● TASK TO COMPLETE: An exact printout of all the entries is required.

● INFORMATION:

Relaxed structures from a DFT study of Y in place of Hf paired with a vacancy of O at the 180° domain wall on (010) in polar orthorhombic (Pca21) Hf0.5Zr0.5O2

They can include metastable forms and reference structures, such as a clean host or a free molecule. Learned potentials proposed many of the starting structures, and made any amorphous part.

The defect with the wall at one place (Hf27O111YZr28, charge +1), relaxed in r2SCAN+rVV10:
167
Lattice="5.0629 5.2509 0 -5.0629 5.2509 0 0.001 0.0001 35.2089" pbc="T T T"
O -1.288 1.385 0.242
O -3.833 6.519 0.242
O 1.229 6.519 0.241
O -1.287 6.637 0.242
Hf 0.008 2.815 1.175
Zr -2.525 5.083 1.179
Zr 2.537 5.082 1.178
Hf 0.007 8.067 1.176
O 1.893 3.274 2.115
O -0.631 4.569 2.144
O 1.893 8.525 2.115
O -0.632 9.82 2.144
O -0.616 1.938 2.897
O -3.162 5.903 2.921
O 1.9 5.903 2.92
O -0.616 7.189 2.897
Hf 0.034 0.176 3.87
Hf 0.034 5.427 3.87
Zr -2.498 7.706 3.86
Zr 2.565 7.706 3.86
O -1.224 3.866 4.819
O -3.771 4.006 4.816
O 1.292 4.007 4.816
O -1.223 9.117 4.819
O 1.295 1.38 5.245
O -1.222 6.491 5.243
O 3.841 6.491 5.242
O 1.295 6.631 5.245
Hf 0.039 2.796 6.185
Zr -2.492 5.074 6.188
Zr 2.571 5.074 6.189
Hf 0.039 8.047 6.185
O -3.148 3.266 7.139
O 1.915 3.266 7.139
O -0.606 4.554 7.165
O -0.606 9.805 7.165
O -0.605 1.929 7.918
O -3.148 5.884 7.946
O 1.915 5.884 7.945
O -0.606 7.18 7.918
Hf 0.037 0.169 8.879
Hf 0.036 5.42 8.879
Zr -2.497 7.688 8.87
Zr 2.567 7.689 8.87
O 1.264 3.87 9.817
O -1.251 3.983 9.822
O 3.812 3.982 9.821
O 1.263 9.121 9.817
O 1.292 1.362 10.272
O -1.224 6.49 10.272
O 3.838 6.49 10.271
O 1.293 6.612 10.27
Hf -0.002 2.788 11.18
Zr -2.532 5.059 11.184
Zr 2.531 5.058 11.18
Hf -0.001 8.038 11.18
O -1.878 3.254 12.146
O -1.877 8.505 12.148
O 0.65 4.535 12.177
O 0.645 9.788 12.176
O 0.62 1.919 12.928
O 3.172 5.874 12.947
O 0.624 7.166 12.922
O -1.896 5.871 12.95
Hf -0.027 0.152 13.873
Hf -0.024 5.399 13.874
Zr -2.557 7.683 13.865
Zr 2.51 7.672 13.861
O 1.248 3.836 14.864
O -1.268 3.975 14.852
O 3.79 3.991 14.854
O 1.245 9.086 14.851
O -1.29 1.361 15.283
O 1.233 6.449 15.259
O -3.834 6.452 15.271
O -1.287 6.614 15.267
Hf -0.013 2.758 16.205
Zr -2.55 5.043 16.18
Zr 2.517 5.058 16.213
Hf -0.013 8.014 16.186
O -1.849 3.266 17.21
O 0.678 4.494 17.227
O -1.845 8.519 17.194
O 0.681 9.748 17.234
O 0.628 1.88 17.943
O -1.864 5.879 17.927
O 0.671 7.136 17.891
O 3.196 5.872 18.002
Hf -0.016 0.103 18.906
Hf -0.057 5.401 18.859
Zr -2.545 7.641 18.863
Zr 2.511 7.671 18.896
O 1.257 3.808 19.876
O 3.782 3.944 19.897
O -1.268 3.98 19.909
O 1.232 9.033 19.922
O 1.202 6.422 20.212
O -3.811 6.373 20.255
O -1.278 6.664 20.273
O 3.754 6.557 20.437
Zr 2.414 4.993 21.11
Hf 0.022 2.73 21.265
Zr -2.485 5.055 21.283
Hf 0.027 8.012 21.282
O 0.796 4.436 22.296
O -1.63 3.246 22.365
O -4.011 4.262 22.403
O 3.494 3.724 22.462
O 0.858 1.815 22.822
O 1.004 6.936 22.797
O -1.661 6.115 22.851
Y -0.045 0.088 23.96
Hf -0.032 5.425 23.975
Zr -2.6 7.764 24.013
Zr 2.351 7.954 24.015
O 1.099 3.855 24.928
O -1.402 4.186 24.979
O -1.409 1.519 25.087
O 3.607 4.065 25.08
O 1.127 9.094 25.105
O 1.145 6.51 25.319
O -1.329 6.72 25.301
O 1.21 1.317 25.393
Hf -0.132 2.801 26.324
Zr 2.375 5.13 26.372
Zr -2.64 5.168 26.405
Hf -0.153 8.067 26.427
O -1.932 3.316 27.294
O 0.579 4.546 27.321
O 3.123 3.334 27.379
O 0.604 9.815 27.383
O 0.609 1.94 28.021
O 3.196 5.986 27.992
O 0.639 7.154 28.03
O -1.871 5.975 28.058
Zr 2.458 7.75 29.043
Hf -0.082 0.205 29.063
Hf -0.071 5.436 29.068
Zr -2.624 7.742 29.079
O 1.163 3.881 30.006
O -1.349 4.049 29.995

● WRITTEN ANSWER:
Relaxed structures from a DFT study of Y in place of Hf paired with a vacancy of O at the 180° domain wall on (010) in polar orthorhombic (Pca21) Hf0.5Zr0.5O2

They can include metastable forms and reference structures, such as a clean host or a free molecule. Learned potentials proposed many of the starting structures, and made any amorphous part.

The defect with the wall at one place (Hf27O111YZr28, charge +1), relaxed in r2SCAN+rVV10:
167
Lattice="5.0629 5.2509 0 -5.0629 5.2509 0 0.001 0.0001 35.2089" pbc="T T T"
O -1.288 1.385 0.242
O -3.833 6.519 0.242
O 1.229 6.519 0.241
O -1.287 6.637 0.242
Hf 0.008 2.815 1.175
Zr -2.525 5.083 1.179
Zr 2.537 5.082 1.178
Hf 0.007 8.067 1.176
O 1.893 3.274 2.115
O -0.631 4.569 2.144
O 1.893 8.525 2.115
O -0.632 9.82 2.144
O -0.616 1.938 2.897
O -3.162 5.903 2.921
O 1.9 5.903 2.92
O -0.616 7.189 2.897
Hf 0.034 0.176 3.87
Hf 0.034 5.427 3.87
Zr -2.498 7.706 3.86
Zr 2.565 7.706 3.86
O -1.224 3.866 4.819
O -3.771 4.006 4.816
O 1.292 4.007 4.816
O -1.223 9.117 4.819
O 1.295 1.38 5.245
O -1.222 6.491 5.243
O 3.841 6.491 5.242
O 1.295 6.631 5.245
Hf 0.039 2.796 6.185
Zr -2.492 5.074 6.188
Zr 2.571 5.074 6.189
Hf 0.039 8.047 6.185
O -3.148 3.266 7.139
O 1.915 3.266 7.139
O -0.606 4.554 7.165
O -0.606 9.805 7.165
O -0.605 1.929 7.918
O -3.148 5.884 7.946
O 1.915 5.884 7.945
O -0.606 7.18 7.918
Hf 0.037 0.169 8.879
Hf 0.036 5.42 8.879
Zr -2.497 7.688 8.87
Zr 2.567 7.689 8.87
O 1.264 3.87 9.817
O -1.251 3.983 9.822
O 3.812 3.982 9.821
O 1.263 9.121 9.817
O 1.292 1.362 10.272
O -1.224 6.49 10.272
O 3.838 6.49 10.271
O 1.293 6.612 10.27
Hf -0.002 2.788 11.18
Zr -2.532 5.059 11.184
Zr 2.531 5.058 11.18
Hf -0.001 8.038 11.18
O -1.878 3.254 12.146
O -1.877 8.505 12.148
O 0.65 4.535 12.177
O 0.645 9.788 12.176
O 0.62 1.919 12.928
O 3.172 5.874 12.947
O 0.624 7.166 12.922
O -1.896 5.871 12.95
Hf -0.027 0.152 13.873
Hf -0.024 5.399 13.874
Zr -2.557 7.683 13.865
Zr 2.51 7.672 13.861
O 1.248 3.836 14.864
O -1.268 3.975 14.852
O 3.79 3.991 14.854
O 1.245 9.086 14.851
O -1.29 1.361 15.283
O 1.233 6.449 15.259
O -3.834 6.452 15.271
O -1.287 6.614 15.267
Hf -0.013 2.758 16.205
Zr -2.55 5.043 16.18
Zr 2.517 5.058 16.213
Hf -0.013 8.014 16.186
O -1.849 3.266 17.21
O 0.678 4.494 17.227
O -1.845 8.519 17.194
O 0.681 9.748 17.234
O 0.628 1.88 17.943
O -1.864 5.879 17.927
O 0.671 7.136 17.891
O 3.196 5.872 18.002
Hf -0.016 0.103 18.906
Hf -0.057 5.401 18.859
Zr -2.545 7.641 18.863
Zr 2.511 7.671 18.896
O 1.257 3.808 19.876
O 3.782 3.944 19.897
O -1.268 3.98 19.909
O 1.232 9.033 19.922
O 1.202 6.422 20.212
O -3.811 6.373 20.255
O -1.278 6.664 20.273
O 3.754 6.557 20.437
Zr 2.414 4.993 21.11
Hf 0.022 2.73 21.265
Zr -2.485 5.055 21.283
Hf 0.027 8.012 21.282
O 0.796 4.436 22.296
O -1.63 3.246 22.365
O -4.011 4.262 22.403
O 3.494 3.724 22.462
O 0.858 1.815 22.822
O 1.004 6.936 22.797
O -1.661 6.115 22.851
Y -0.045 0.088 23.96
Hf -0.032 5.425 23.975
Zr -2.6 7.764 24.013
Zr 2.351 7.954 24.015
O 1.099 3.855 24.928
O -1.402 4.186 24.979
O -1.409 1.519 25.087
O 3.607 4.065 25.08
O 1.127 9.094 25.105
O 1.145 6.51 25.319
O -1.329 6.72 25.301
O 1.21 1.317 25.393
Hf -0.132 2.801 26.324
Zr 2.375 5.13 26.372
Zr -2.64 5.168 26.405
Hf -0.153 8.067 26.427
O -1.932 3.316 27.294
O 0.579 4.546 27.321
O 3.123 3.334 27.379
O 0.604 9.815 27.383
O 0.609 1.94 28.021
O 3.196 5.986 27.992
O 0.639 7.154 28.03
O -1.871 5.975 28.058
Zr 2.458 7.75 29.043
Hf -0.082 0.205 29.063
Hf -0.071 5.436 29.068
Zr -2.624 7.742 29.079
O 1.163 3.881 30.006
O -1.349 4.049 29.995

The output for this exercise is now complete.